Please write out exactly the lines of the data below from the line holding "ML-r2SCAN+rVV10 with HSE06 band edges predicts that Pbcn" through the line holding "of -0.06 eV.", and leave out the rest.
======== Extracted information
Properties predicted by machine learning for possibly hypothetical materials (not first-principles results).

## amorphous Ca<sub>0.62</sub>La<sub>0.38</sub>O<sub>1.19</sub>
ML-r2SCAN+rVV10 results
remark: a learned potential made the glass
formation energy per atom: -3.23 eV per atom

## amorphous Sb19Zr11Se70
ML-r2SCAN+rVV10 results
remark: a learned potential made the glass
formation energy per atom: -0.39 eV per atom

## amorphous Ge<sub>32</sub>S<sub>31</sub>Te<sub>37</sub>
ML-r2SCAN+rVV10 results
remark: a learned potential made the glass
formation energy per atom: -0.09 eV per atom

## amorphous Zr79Si16La5 oxide
ML-r2SCAN+rVV10 results
remark: a learned potential made the glass
formation energy per atom: -3.56 eV per atom

## amorphous Al<sub>0.68</sub>Si<sub>0.22</sub>Ba<sub>0.1</sub>O<sub>1.56</sub>
ML-r2SCAN+rVV10 results
remark: a learned potential made the glass
formation energy per atom: -3.19 eV per atom

## amorphous S<sub>19</sub>Sb<sub>40</sub>Te<sub>41</sub>
ML-r2SCAN+rVV10 results
remark: a learned potential made the glass
formation energy per atom: -0.07 eV per atom

## amorphous Sb47Ti21Se19Te13
ML-r2SCAN+rVV10 results
remark: a learned potential made the glass
formation energy per atom: -0.27 eV per atom

## amorphous Ca<sub>0.51</sub>Al<sub>0.32</sub>La<sub>0.17</sub>O<sub>1.245</sub>
ML-r2SCAN+rVV10 results
remark: a learned potential made the glass
formation energy per atom: -3.31 eV per atom

## amorphous Ga<sub>0.76</sub>Si<sub>0.24</sub>O<sub>1.62</sub>
ML-r2SCAN+rVV10 results
remark: a learned potential made the glass
formation energy per atom: -2.24 eV per atom

## amorphous Zr<sub>0.92</sub>Ba<sub>0.08</sub>O<sub>1.92</sub>
ML-r2SCAN+rVV10 results
remark: a learned potential made the glass
formation energy per atom: -3.64 eV per atom

## amorphous Co55Te18C16Ni11
ML-r²SCAN results
remark: a learned potential made the glass
formation energy per atom: 0.23 eV per atom

## amorphous Ca54Ta46 oxide
ML-r2SCAN+rVV10 results
remark: a learned potential made the glass
formation energy per atom: -3.23 eV per atom

## amorphous Hf<sub>23</sub>Sn<sub>8</sub>Te<sub>69</sub>
ML-r2SCAN+rVV10 results
remark: a learned potential made the glass
formation energy per atom: -0.46 eV per atom

## amorphous S<sub>21</sub>Se<sub>31</sub>Ti<sub>48</sub>
ML-r2SCAN+rVV10 results
remark: a learned potential made the glass
formation energy per atom: -1.14 eV per atom

## amorphous Si40Hf23Ti23La14 oxide
ML-r2SCAN+rVV10 results
remark: a learned potential made the glass
formation energy per atom: -3.34 eV per atom

## amorphous Si59Ni41 oxynitride with 84% N
ML-r2SCAN+rVV10 results
remark: a learned potential made the glass
formation energy per atom: -1.06 eV per atom

## amorphous Ag<sub>10</sub>Se<sub>84</sub>Ti<sub>6</sub>
ML-r2SCAN+rVV10 results
remark: a learned potential made the glass
formation energy per atom: -0.02 eV per atom

## amorphous Ta<sub>0.48</sub>Al<sub>0.36</sub>Ge<sub>0.16</sub>O<sub>2.06</sub>
ML-r2SCAN+rVV10 results
remark: a learned potential made the glass
formation energy per atom: -2.87 eV per atom

## amorphous Al<sub>0.62</sub>Hf<sub>0.27</sub>Sr<sub>0.11</sub>O<sub>1.58</sub>
ML-r2SCAN+rVV10 results
remark: a learned potential made the glass
formation energy per atom: -3.40 eV per atom

## amorphous C51H49 at 1.646 g/cm³
ML-r2SCAN+rVV10 results
remark: a learned potential made the glass
formation energy per atom: 0.09 eV per atom

## amorphous S<sub>66</sub>Si<sub>16</sub>Te<sub>18</sub>
ML-r2SCAN+rVV10 results
remark: a learned potential made the glass
formation energy per atom: -0.29 eV per atom

## amorphous Mg<sub>0.35</sub>Al<sub>0.25</sub>Si<sub>0.23</sub>Hf<sub>0.17</sub>O<sub>1.525</sub>
ML-r2SCAN+rVV10 results
remark: a learned potential made the glass
formation energy per atom: -3.19 eV per atom

## amorphous Zr<sub>0.7</sub>Al<sub>0.24</sub>Si<sub>0.06</sub>O<sub>1.88</sub>
ML-r2SCAN+rVV10 results
remark: a learned potential made the glass
formation energy per atom: -3.52 eV per atom

## amorphous As<sub>44</sub>Se<sub>11</sub>Te<sub>45</sub>
ML-r2SCAN+rVV10 results
remark: a learned potential made the glass
formation energy per atom: 0.10 eV per atom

ML-r2SCAN+rVV10 with HSE06 band edges predicts that I$\bar{4}$2m Zr$_{3}$GeO$_{8}$(101)/Pbcn AlTaO$_{4}$(001), coincidence cell 3 has a VBO (Zr$_{3}$GeO$_{8}$ − AlTaO$_{4}$) of 0.12 eV.
ML-r2SCAN+rVV10 with HSE06 band edges predicts that P$\bar{6}$m2 GaSe(0001)/Pm$\bar{3}$m KNiF$_{3}$(110) has a VBO (GaSe − KNiF$_{3}$) of 3.38 eV.
ML-r2SCAN+rVV10 with HSE06 band edges gives Pm$\bar{3}$m Mg$_{3}$NF$_{3}$(100)/Fm$\bar{3}$m ZrO$_{2}$(111), coincidence cell 2 a VBO (Mg$_{3}$NF$_{3}$ − ZrO$_{2}$) of 1.23 eV.
ML-r2SCAN+rVV10 with HSE06 band edges predicts that P6$_{3}$mc AlN(0001)A/R$\bar{3}$m RbDyO$_{2}$(10$\bar{1}$1) (remark: 4f levels left out) has a VBO (AlN − RbDyO$_{2}$) of 0.92 eV.
ML-r2SCAN+rVV10 with HSE06 band edges predicts that P6$_{3}$/mmc CuScO$_{2}$(10$\bar{1}$0)/P4/nmm TmOI(001) (remark: 4f levels left out) has a VBO (CuScO$_{2}$ − TmOI) of 0.97 eV.
ML-r2SCAN+rVV10 with HSE06 band edges predicts that Cc BiScO$_{3}$(010)/R$\bar{3}$m NaInS$_{2}$(10$\bar{1}$4) has a VBO (BiScO$_{3}$ − NaInS$_{2}$) of -0.74 eV.
ML-r2SCAN+rVV10 with HSE06 band edges gives Pm$\bar{3}$m SrTiO$_{3}$(110)/F$\bar{4}$3m GaSb(110) a VBO (SrTiO$_{3}$ − GaSb) of -3.29 eV.
ML-r2SCAN+rVV10 with HSE06 band edges predicts that Cmcm DyCl3(001) on P-3m1 CaMg2As2(0001) (remark: 4f levels left out) has a VBO (DyCl$_{3}$ − CaMg$_{2}$As$_{2}$) of -4.58 eV.
ML-r2SCAN+rVV10 with HSE06 band edges gives I$\bar{4}$2d CuBSe$_{2}$(103)/P$\bar{3}$m1 La$_{2}$O$_{3}$(0001) a VBO (CuBSe$_{2}$ − La$_{2}$O$_{3}$) of 1.77 eV.
ML-r2SCAN+rVV10 with HSE06 band edges predicts that Pnma Mg$_{2}$SiO$_{4}$(100)/Pna2$_{1}$ MgSiN$_{2}$(120) has a VBO (Mg$_{2}$SiO$_{4}$ − MgSiN$_{2}$) of -2.09 eV.
ML-r2SCAN+rVV10 with HSE06 band edges predicts that F-43m InAs(110) on R-3m Ba3Nb2O8(01-12) has a VBO (InAs − Ba$_{3}$Nb$_{2}$O$_{8}$) of 3.17 eV.
ML-r2SCAN+rVV10 with HSE06 band edges predicts that F-43m GaAs(100) on P21/m TiS3(101) has a VBO (GaAs − TiS$_{3}$) of 0.59 eV.
ML-r2SCAN+rVV10 with HSE06 band edges gives I-42d SiO2(101) on R-3 ScCl3(0001) a VBO (SiO$_{2}$ − ScCl$_{3}$) of -1.29 eV.
ML-r2SCAN+rVV10 with HSE06 band edges gives Pm$\bar{3}$m SrZrO$_{3}$(110)/R$\bar{3}$m RbYS$_{2}$(10$\bar{1}$4) a VBO (SrZrO$_{3}$ − RbYS$_{2}$) of -1.71 eV.
ML-r2SCAN+rVV10 with HSE06 band edges gives P-3m1 SrMg2As2(0001) on I-42m Cu2CdSnTe4(103) a VBO (SrMg$_{2}$As$_{2}$ − Cu$_{2}$CdSnTe$_{4}$) of -0.13 eV.
ML-r2SCAN+rVV10 with HSE06 band edges predicts that Fm$\bar{3}$m CaTe(100)/C2/c InNbO$_{4}$(110), coincidence cell 3 has a VBO (CaTe − InNbO$_{4}$) of 3.24 eV.
ML-r2SCAN+rVV10 with HSE06 band edges predicts that I$\bar{4}$2d ZnGeP$_{2}$(100)/P$\bar{3}$m1 Rb$_{2}$PtC$_{2}$(10$\bar{1}$0) has a VBO (ZnGeP$_{2}$ − Rb$_{2}$PtC$_{2}$) of -0.78 eV.
ML-r2SCAN+rVV10 with HSE06 band edges gives P6$_{3}$/mmc MoSe$_{2}$(0001)/P2$_{1}$/c ZrO$_{2}$(110) a VBO (MoSe$_{2}$ − ZrO$_{2}$) of 1.43 eV.
ML-r2SCAN+rVV10 with HSE06 band edges predicts that Fm$\bar{3}$m MgO(100)/R$\bar{3}$c NdAlO$_{3}$(10$\bar{1}$4), coincidence cell 2 (remark: 4f levels left out) has a VBO (MgO − NdAlO$_{3}$) of 1.18 eV.
ML-r2SCAN+rVV10 with HSE06 band edges predicts that F-43m YNiSb(110) on P-43m Cu3TaSe4(110) has a VBO (YNiSb − Cu$_{3}$TaSe$_{4}$) of 1.35 eV.
ML-r2SCAN+rVV10 with HSE06 band edges predicts that P4$_{2}$/mnm MgTa$_{2}$O$_{6}$(100)/Cmcm SnSe(010) has a VBO (MgTa$_{2}$O$_{6}$ − SnSe) of -4.20 eV.
ML-r2SCAN+rVV10 with HSE06 band edges gives Pm$\bar{3}$m Na$_{3}$OCl(100)/P$\bar{4}$m2 InGaP$_{2}$(100) [zincblende (110)] a VBO (Na$_{3}$OCl − InGaP$_{2}$) of -1.56 eV.
ML-r2SCAN+rVV10 with HSE06 band edges predicts that Pca2$_{1}$ ZrO$_{2}$(110)/R$\bar{3}$m RbLuSe$_{2}$(11$\bar{2}$0) has a VBO (ZrO$_{2}$ − RbLuSe$_{2}$) of -2.81 eV.
ML-r2SCAN+rVV10 with HSE06 band edges predicts that Pbcn CaNb2O6(110) on P-3m1 MgAl2C2(0001) has a VBO (CaNb$_{2}$O$_{6}$ − MgAl$_{2}$C$_{2}$) of -3.94 eV.
ML-r2SCAN+rVV10 with HSE06 band edges predicts that Fddd Ag$_{2}$SeO$_{4}$(001)/I$\bar{4}$2m NiSi$_{3}$P$_{4}$(101) has a VBO (Ag$_{2}$SeO$_{4}$ − NiSi$_{3}$P$_{4}$) of -1.39 eV.
ML-r2SCAN+rVV10 with HSE06 band edges gives R$\bar{3}$c TeO$_{3}$(11$\bar{2}$0)/R$\bar{3}$m RbDyS$_{2}$(10$\bar{1}$4) (remark: 4f levels left out) a VBO (TeO$_{3}$ − RbDyS$_{2}$) of -2.67 eV.
ML-r2SCAN+rVV10 with HSE06 band edges predicts that Fm$\bar{3}$m K$_{2}$Se(110)/Pnma LaScO$_{3}$(001) has a VBO (K$_{2}$Se − LaScO$_{3}$) of 1.06 eV.
ML-r2SCAN+rVV10 with HSE06 band edges predicts that Fm$\bar{3}$m Mg$_{2}$Ge(110)/F$\bar{4}$3m SiGe(110) has a VBO (Mg$_{2}$Ge − SiGe) of -0.06 eV.
ML-r2SCAN+rVV10 with HSE06 band edges predicts that Fm$\bar{3}$m BaSe(100)/R$\bar{3}$m Bi$_{2}$Se$_{3}$(0001) has a VBO (BaSe − Bi$_{2}$Se$_{3}$) of 0.59 eV.
ML-r2SCAN+rVV10 with HSE06 band edges gives R$\bar{3}$m YOF(0001)/I$\bar{4}$2d CuInS$_{2}$(101) a VBO (YOF − CuInS$_{2}$) of -2.25 eV.
ML-r2SCAN+rVV10 with HSE06 band edges predicts that F$\bar{4}$3m ThNiSn(110)/Pnma CaSnO$_{3}$(010) has a VBO (ThNiSn − CaSnO$_{3}$) of 3.55 eV.
ML-r2SCAN+rVV10 with HSE06 band edges gives P-3m1 MgAl2C2(10-11) on P63/mmc MoTe2(0001) a VBO (MgAl$_{2}$C$_{2}$ − MoTe$_{2}$) of 0.81 eV.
================
* [Task response]:
ML-r2SCAN+rVV10 with HSE06 band edges predicts that Pbcn CaNb2O6(110) on P-3m1 MgAl2C2(0001) has a VBO (CaNb$_{2}$O$_{6}$ − MgAl$_{2}$C$_{2}$) of -3.94 eV.
ML-r2SCAN+rVV10 with HSE06 band edges predicts that Fddd Ag$_{2}$SeO$_{4}$(001)/I$\bar{4}$2m NiSi$_{3}$P$_{4}$(101) has a VBO (Ag$_{2}$SeO$_{4}$ − NiSi$_{3}$P$_{4}$) of -1.39 eV.
ML-r2SCAN+rVV10 with HSE06 band edges gives R$\bar{3}$c TeO$_{3}$(11$\bar{2}$0)/R$\bar{3}$m RbDyS$_{2}$(10$\bar{1}$4) (remark: 4f levels left out) a VBO (TeO$_{3}$ − RbDyS$_{2}$) of -2.67 eV.
ML-r2SCAN+rVV10 with HSE06 band edges predicts that Fm$\bar{3}$m K$_{2}$Se(110)/Pnma LaScO$_{3}$(001) has a VBO (K$_{2}$Se − LaScO$_{3}$) of 1.06 eV.
ML-r2SCAN+rVV10 with HSE06 band edges predicts that Fm$\bar{3}$m Mg$_{2}$Ge(110)/F$\bar{4}$3m SiGe(110) has a VBO (Mg$_{2}$Ge − SiGe) of -0.06 eV.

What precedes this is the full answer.